* What to produce *
In the records below, find each line holding the word "plane" and copy it.
+---+
DFT results

Formula  Symmetry  System  Method  Remark  Surface energy [J/m^2]
AgGeS4TlZn (100) surface  I-4  -  r2SCAN+rVV10  -  0.4
Sc-Rh-Al compound Sc2Rh3Al9  C2/c  (31-1) surface plane  r²SCAN  perhaps lowered by a distortion  1.7
LuAu7Sc6O14 (lutetium gold scandium oxide)  P63/m  (10-10) surface plane  r²SCAN  -  1.0
Mn-Ni compound MnNi2  Immm  (001) surface plane  r²SCAN  -  2.3
AlCu3LiO6Sb (100) surface  C2  -  r²SCAN  -  1.0
Fe-Pd compound Fe3Pd5  Cmmm  (110) surface plane  r²SCAN  -  1.8
BrHoO4W (010) surface  P-1  -  r²SCAN  -  0.5
Y3AgO6 (yttrium silver oxide)  P-1  (1-10) surface plane  r²SCAN  -  0.9
Ag23LiO32RuSb7 (111) surface  C2  -  r²SCAN  perhaps lowered by a distortion  0.8
KSr7V4O16TeI  P1  (001) surface  r²SCAN  -  0.1
Rb2CuVTe4 (rubidium copper vanadium telluride)  Fddd  (012) surface plane  r2SCAN+rVV10  -  0.3
Ir-Cu-Ga compound IrCuGa3  P3m1  (10-10) surface plane  r²SCAN  -  1.0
+---+
* Result for this task *
Sc-Rh-Al compound Sc2Rh3Al9  C2/c  (31-1) surface plane  r²SCAN  perhaps lowered by a distortion  1.7
LuAu7Sc6O14 (lutetium gold scandium oxide)  P63/m  (10-10) surface plane  r²SCAN  -  1.0
Mn-Ni compound MnNi2  Immm  (001) surface plane  r²SCAN  -  2.3
Fe-Pd compound Fe3Pd5  Cmmm  (110) surface plane  r²SCAN  -  1.8
Y3AgO6 (yttrium silver oxide)  P-1  (1-10) surface plane  r²SCAN  -  0.9
Rb2CuVTe4 (rubidium copper vanadium telluride)  Fddd  (012) surface plane  r2SCAN+rVV10  -  0.3
Ir-Cu-Ga compound IrCuGa3  P3m1  (10-10) surface plane  r²SCAN  -  1.0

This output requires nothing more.